- [EXERCISE INSTRUCTIONS] Using the material that follows, output exactly the lines from the one containing "Simulation summary" through the one containing "Within LAK on", with both ends kept.

- [DATA TO EXAMINE]
────
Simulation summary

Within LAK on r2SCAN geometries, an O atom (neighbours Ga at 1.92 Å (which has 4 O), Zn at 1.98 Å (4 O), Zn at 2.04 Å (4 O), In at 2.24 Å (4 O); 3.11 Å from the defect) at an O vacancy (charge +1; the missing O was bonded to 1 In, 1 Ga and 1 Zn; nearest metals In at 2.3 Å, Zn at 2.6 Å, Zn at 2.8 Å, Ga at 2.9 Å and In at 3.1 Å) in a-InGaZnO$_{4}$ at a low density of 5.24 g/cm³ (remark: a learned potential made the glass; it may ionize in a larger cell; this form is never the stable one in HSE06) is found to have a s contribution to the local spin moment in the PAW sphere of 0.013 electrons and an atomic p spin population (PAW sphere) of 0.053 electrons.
────
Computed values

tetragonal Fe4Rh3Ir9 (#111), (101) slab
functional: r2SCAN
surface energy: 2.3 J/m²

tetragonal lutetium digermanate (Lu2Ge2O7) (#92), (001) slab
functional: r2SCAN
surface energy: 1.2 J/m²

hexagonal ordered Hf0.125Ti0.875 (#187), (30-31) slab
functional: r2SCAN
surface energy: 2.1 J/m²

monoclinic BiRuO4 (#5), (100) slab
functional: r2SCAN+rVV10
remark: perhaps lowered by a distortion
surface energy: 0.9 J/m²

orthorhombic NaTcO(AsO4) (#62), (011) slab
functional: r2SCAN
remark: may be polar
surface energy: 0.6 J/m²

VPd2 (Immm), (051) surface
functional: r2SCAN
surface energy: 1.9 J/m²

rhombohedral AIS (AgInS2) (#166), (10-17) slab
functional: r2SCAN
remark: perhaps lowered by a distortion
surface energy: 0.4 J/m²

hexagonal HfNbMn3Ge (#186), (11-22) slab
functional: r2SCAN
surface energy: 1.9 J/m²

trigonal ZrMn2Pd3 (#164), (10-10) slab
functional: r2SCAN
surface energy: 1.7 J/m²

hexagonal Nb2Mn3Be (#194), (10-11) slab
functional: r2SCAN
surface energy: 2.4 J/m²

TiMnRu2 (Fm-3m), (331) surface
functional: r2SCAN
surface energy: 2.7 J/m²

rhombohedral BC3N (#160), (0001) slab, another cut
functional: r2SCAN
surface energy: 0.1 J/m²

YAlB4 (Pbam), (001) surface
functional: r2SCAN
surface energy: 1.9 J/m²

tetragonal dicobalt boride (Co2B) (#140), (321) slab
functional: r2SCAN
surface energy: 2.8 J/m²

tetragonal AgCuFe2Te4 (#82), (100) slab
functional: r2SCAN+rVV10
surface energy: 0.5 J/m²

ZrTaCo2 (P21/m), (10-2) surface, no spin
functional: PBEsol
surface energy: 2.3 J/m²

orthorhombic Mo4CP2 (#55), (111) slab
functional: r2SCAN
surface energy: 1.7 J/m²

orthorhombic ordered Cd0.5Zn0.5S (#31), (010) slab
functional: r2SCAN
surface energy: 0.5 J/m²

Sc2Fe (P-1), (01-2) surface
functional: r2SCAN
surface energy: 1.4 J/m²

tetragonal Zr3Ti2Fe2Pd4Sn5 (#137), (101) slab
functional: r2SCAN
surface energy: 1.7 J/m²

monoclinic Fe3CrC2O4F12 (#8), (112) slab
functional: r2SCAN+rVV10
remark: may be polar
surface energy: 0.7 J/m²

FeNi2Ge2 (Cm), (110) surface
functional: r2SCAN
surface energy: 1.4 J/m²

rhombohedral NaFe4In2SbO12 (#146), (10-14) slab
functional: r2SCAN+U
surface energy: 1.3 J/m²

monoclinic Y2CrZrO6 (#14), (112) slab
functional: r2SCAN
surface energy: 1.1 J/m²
────
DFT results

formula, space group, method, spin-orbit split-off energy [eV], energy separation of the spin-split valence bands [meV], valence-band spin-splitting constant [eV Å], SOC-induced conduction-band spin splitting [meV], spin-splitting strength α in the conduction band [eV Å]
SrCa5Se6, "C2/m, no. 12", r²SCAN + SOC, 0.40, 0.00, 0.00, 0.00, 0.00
────
- [EXERCISE SOLUTION]
Simulation summary

Within LAK on r2SCAN geometries, an O atom (neighbours Ga at 1.92 Å (which has 4 O), Zn at 1.98 Å (4 O), Zn at 2.04 Å (4 O), In at 2.24 Å (4 O); 3.11 Å from the defect) at an O vacancy (charge +1; the missing O was bonded to 1 In, 1 Ga and 1 Zn; nearest metals In at 2.3 Å, Zn at 2.6 Å, Zn at 2.8 Å, Ga at 2.9 Å and In at 3.1 Å) in a-InGaZnO$_{4}$ at a low density of 5.24 g/cm³ (remark: a learned potential made the glass; it may ionize in a larger cell; this form is never the stable one in HSE06) is found to have a s contribution to the local spin moment in the PAW sphere of 0.013 electrons and an atomic p spin population (PAW sphere) of 0.053 electrons.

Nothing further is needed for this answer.